→ **WORK INSTRUCTION**:
Where the records below show the word "CdTe" in a line, please copy that line.

Collected data entries
━━━

{"formula": "In0.8125Ga0.1875As0.5P0.5/InAs0.25P0.75 heterojunction (substrate: GaAs(001))", "xc": "ML-HSE06 + spin-orbit coupling", "remark": "this method failed a lab check", "conduction band offset ΔEc (positive if lower in In0.8125Ga0.1875As0.5P0.5) [eV]": 0.1}
{"formula": "In0.8125Ga0.1875As0.6875P0.3125/Hg0.3125Mg0.6875S0.5Se0.5 heterojunction (substrate: GaSb(110))", "xc": "ML-HSE06 + spin-orbit coupling", "remark": "this method failed a lab check", "conduction band offset ΔEc (positive if lower in In0.8125Ga0.1875As0.6875P0.3125) [eV]": 0.4}
{"formula": "GaN/In0.3125Al0.4375Ga0.25N heterojunction (substrate: In0.3125Al0.6875N(10−10))", "xc": "ML-HSE06 + spin-orbit coupling", "remark": "this method failed a lab check", "conduction band offset ΔEc (positive if lower in GaN) [eV]": -0.3}
{"formula": "In0.25Al0.4375Ga0.3125N/Al0.0625Ga0.9375N on GaN(0001)", "xc": "ML-HSE06 + spin-orbit coupling", "remark": "this method failed a lab check", "conduction band offset ΔEc (positive if lower in In0.25Al0.4375Ga0.3125N) [eV]": 0.3}
{"formula": "Al0.5625Ga0.4375As0.4375P0.5625/Al0.8125Ga0.1875As0.6875Sb0.3125 heterojunction (substrate: GaAs(001))", "xc": "ML-HSE06 + spin-orbit coupling", "remark": "this method failed a lab check", "conduction band offset ΔEc (positive if lower in Al0.5625Ga0.4375As0.4375P0.5625) [eV]": 0.1}
{"formula": "Si0.25Ge0.75/Si0.71875Ge0.15625Sn0.125 heterojunction (substrate: GaAs(110))", "xc": "ML-HSE06 + spin-orbit coupling", "remark": "this method failed a lab check", "conduction band offset ΔEc (positive if lower in Si0.25Ge0.75) [eV]": -0.2}
{"formula": "GaP0.5625Sb0.4375/CdS0.8125Se0.0625Te0.125 on In0.625Al0.375As(001)", "xc": "ML-HSE06 + spin-orbit coupling", "remark": "this method failed a lab check", "conduction band offset ΔEc (positive if lower in GaP0.5625Sb0.4375) [eV]": -0.6}
{"formula": "In0.125Ga0.875Sb/ZnTe heterojunction (substrate: AlP0.0625Sb0.9375(001))", "xc": "ML-HSE06 + spin-orbit coupling", "remark": "this method failed a lab check", "conduction band offset ΔEc (positive if lower in In0.125Ga0.875Sb) [eV]": 0.7}
{"formula": "In0.25Ga0.75P/Ge0.9375Si0.0625 heterojunction (substrate: InP(001))", "xc": "ML-HSE06 + spin-orbit coupling", "remark": "this method failed a lab check", "conduction band offset ΔEc (positive if lower in In0.25Ga0.75P) [eV]": -0.3}
{"formula": "Ge/Al0.5625Ga0.4375As0.3125P0.6875 heterojunction (substrate: GaAs(110))", "xc": "ML-HSE06 + spin-orbit coupling", "remark": "this method failed a lab check", "conduction band offset ΔEc (positive if lower in Ge) [eV]": 0.1}
{"formula": "In0.75Ga0.25As0.8125Sb0.1875/In0.375Al0.625As heterojunction (substrate: CdSe0.6875Te0.3125(001))", "xc": "ML-HSE06 + spin-orbit coupling", "remark": "this method failed a lab check", "conduction band offset ΔEc (positive if lower in In0.75Ga0.25As0.8125Sb0.1875) [eV]": 0.7}
{"formula": "In0.25Ga0.75Sb/Zn0.375Mg0.625Se heterojunction (substrate: InP(001))", "xc": "ML-HSE06 + spin-orbit coupling", "remark": "this method failed a lab check", "conduction band offset ΔEc (positive if lower in In0.25Ga0.75Sb) [eV]": 0.1}
{"formula": "Hg0.6875Cd0.3125Te/Zn0.125Cd0.875Te heterojunction (substrate: CdTe(001))", "xc": "ML-HSE06 + spin-orbit coupling", "remark": "this method failed a lab check", "conduction band offset ΔEc (positive if lower in Hg0.6875Cd0.3125Te) [eV]": 0.9}
{"formula": "AlP/Al0.25Ga0.75As0.0625P0.9375 heterojunction (substrate: Ge(110))", "xc": "ML-HSE06 + spin-orbit coupling", "remark": "this method failed a lab check", "conduction band offset ΔEc (positive if lower in AlP) [eV]": 0.3}
{"formula": "In0.4375Ga0.5625P0.875Sb0.125/InP heterojunction (substrate: GaAs(001))", "xc": "ML-HSE06 + spin-orbit coupling", "remark": "this method failed a lab check", "conduction band offset ΔEc (positive if lower in In0.4375Ga0.5625P0.875Sb0.125) [eV]": -0.3}
{"formula": "Zn0.5625Cd0.4375S0.125Se0.875/In0.5Al0.5As0.0625P0.9375 heterojunction (substrate: InP(001))", "xc": "ML-HSE06 + spin-orbit coupling", "remark": "this method failed a lab check", "conduction band offset ΔEc (positive if lower in Zn0.5625Cd0.4375S0.125Se0.875) [eV]": 0.4}
{"formula": "In0.3125Al0.6875P/In0.3125Ga0.6875As0.125P0.875 heterojunction (substrate: GaAs(001))", "xc": "ML-HSE06 + spin-orbit coupling", "remark": "this method failed a lab check", "conduction band offset ΔEc (positive if lower in In0.3125Al0.6875P) [eV]": 0.2}
{"formula": "Al0.0625Ga0.9375Sb/In0.25Ga0.75As0.75P0.25 on InAs(001)", "xc": "ML-HSE06 + spin-orbit coupling", "remark": "this method failed a lab check", "conduction band offset ΔEc (positive if lower in Al0.0625Ga0.9375Sb) [eV]": -0.7}
{"formula": "Al0.4375Ga0.5625N/ZnO heterojunction (substrate: In0.125Al0.875N(0001))", "xc": "ML-HSE06 + spin-orbit coupling", "remark": "this method failed a lab check", "conduction band offset ΔEc (positive if lower in Al0.4375Ga0.5625N) [eV]": -0.9}
{"formula": "CdSe/GaAs0.8125Sb0.1875 heterojunction (substrate: Ge(110))", "xc": "ML-HSE06 + spin-orbit coupling", "remark": "this method failed a lab check", "conduction band offset ΔEc (positive if lower in CdSe) [eV]": 0.6}
{"formula": "Al0.25Ga0.75As/Al0.4375Ga0.5625As0.75Sb0.25 heterojunction (substrate: GaAs(110))", "xc": "ML-HSE06 + spin-orbit coupling", "remark": "this method failed a lab check", "conduction band offset ΔEc (positive if lower in Al0.25Ga0.75As) [eV]": 0.0}
{"formula": "Hg0.4375Mg0.5625S0.5Se0.5/AlAs0.375P0.625 heterojunction (substrate: InP(001))", "xc": "ML-HSE06 + spin-orbit coupling", "remark": "this method failed a lab check", "conduction band offset ΔEc (positive if lower in Hg0.4375Mg0.5625S0.5Se0.5) [eV]": 0.4}
{"formula": "In0.3125Ga0.6875As0.25Sb0.75/In0.3125Al0.25Ga0.4375As0.75Sb0.25 on InAs(001)", "xc": "ML-HSE06 + spin-orbit coupling", "remark": "this method failed a lab check", "conduction band offset ΔEc (positive if lower in In0.3125Ga0.6875As0.25Sb0.75) [eV]": -0.1}
{"formula": "GaAs0.5Sb0.5/GaSb heterojunction (substrate: Cd0.4375Mg0.5625Te(001))", "xc": "ML-HSE06 + spin-orbit coupling", "remark": "this method failed a lab check", "conduction band offset ΔEc (positive if lower in GaAs0.5Sb0.5) [eV]": 0.4}
{"formula": "In0.5Ga0.5P/Al0.1875Ga0.8125As0.75Sb0.25 heterojunction (substrate: In0.375Al0.625As(001))", "xc": "ML-HSE06 + spin-orbit coupling", "remark": "this method failed a lab check", "conduction band offset ΔEc (positive if lower in In0.5Ga0.5P) [eV]": 0.0}
{"formula": "Al0.75Ga0.25As0.375Sb0.625/GaAs0.1875Sb0.8125 heterojunction (substrate: InAs(001))", "xc": "ML-HSE06 + spin-orbit coupling", "remark": "this method failed a lab check", "conduction band offset ΔEc (positive if lower in Al0.75Ga0.25As0.375Sb0.625) [eV]": -0.5}
{"formula": "CdSe/CdS0.0625Se0.9375 heterojunction (substrate: GaSb(110))", "xc": "ML-HSE06 + spin-orbit coupling", "remark": "this method failed a lab check", "conduction band offset ΔEc (positive if lower in CdSe) [eV]": 0.0}
{"formula": "Ge/In0.75Ga0.25As heterojunction (substrate: InP0.6875Sb0.3125(001))", "xc": "ML-HSE06 + spin-orbit coupling", "remark": "this method failed a lab check", "conduction band offset ΔEc (positive if lower in Ge) [eV]": -0.1}
{"formula": "Hg0.375Cd0.125Mg0.5Te/Cd0.1875Mg0.8125Te heterojunction (substrate: CdTe(001))", "xc": "ML-HSE06 + spin-orbit coupling", "remark": "this method failed a lab check", "conduction band offset ΔEc (positive if lower in Hg0.375Cd0.125Mg0.5Te) [eV]": 0.8}
{"formula": "In0.375Al0.625As0.375P0.625/In0.4375Al0.3125Ga0.25As0.25P0.75 on GaAs(001)", "xc": "ML-HSE06 + spin-orbit coupling", "remark": "this method failed a lab check", "conduction band offset ΔEc (positive if lower in In0.375Al0.625As0.375P0.625) [eV]": 0.1}
{"formula": "InP/In0.375Al0.125Ga0.5As0.5625P0.4375 heterojunction (substrate: In0.4375Al0.5625P(001))", "xc": "ML-HSE06 + spin-orbit coupling", "remark": "this method failed a lab check", "conduction band offset ΔEc (positive if lower in InP) [eV]": 0.2}
{"formula": "In0.25Ga0.75As0.625P0.375/In0.5625Al0.4375As0.6875P0.3125 heterojunction (substrate: GaAs(001))", "xc": "ML-HSE06 + spin-orbit coupling", "remark": "this method failed a lab check", "conduction band offset ΔEc (positive if lower in In0.25Ga0.75As0.625P0.375) [eV]": 0.2}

━━━

→ **WRITTEN RESPONSE**:
{"formula": "Hg0.6875Cd0.3125Te/Zn0.125Cd0.875Te heterojunction (substrate: CdTe(001))", "xc": "ML-HSE06 + spin-orbit coupling", "remark": "this method failed a lab check", "conduction band offset ΔEc (positive if lower in Hg0.6875Cd0.3125Te) [eV]": 0.9}
{"formula": "Hg0.375Cd0.125Mg0.5Te/Cd0.1875Mg0.8125Te heterojunction (substrate: CdTe(001))", "xc": "ML-HSE06 + spin-orbit coupling", "remark": "this method failed a lab check", "conduction band offset ΔEc (positive if lower in Hg0.375Cd0.125Mg0.5Te) [eV]": 0.8}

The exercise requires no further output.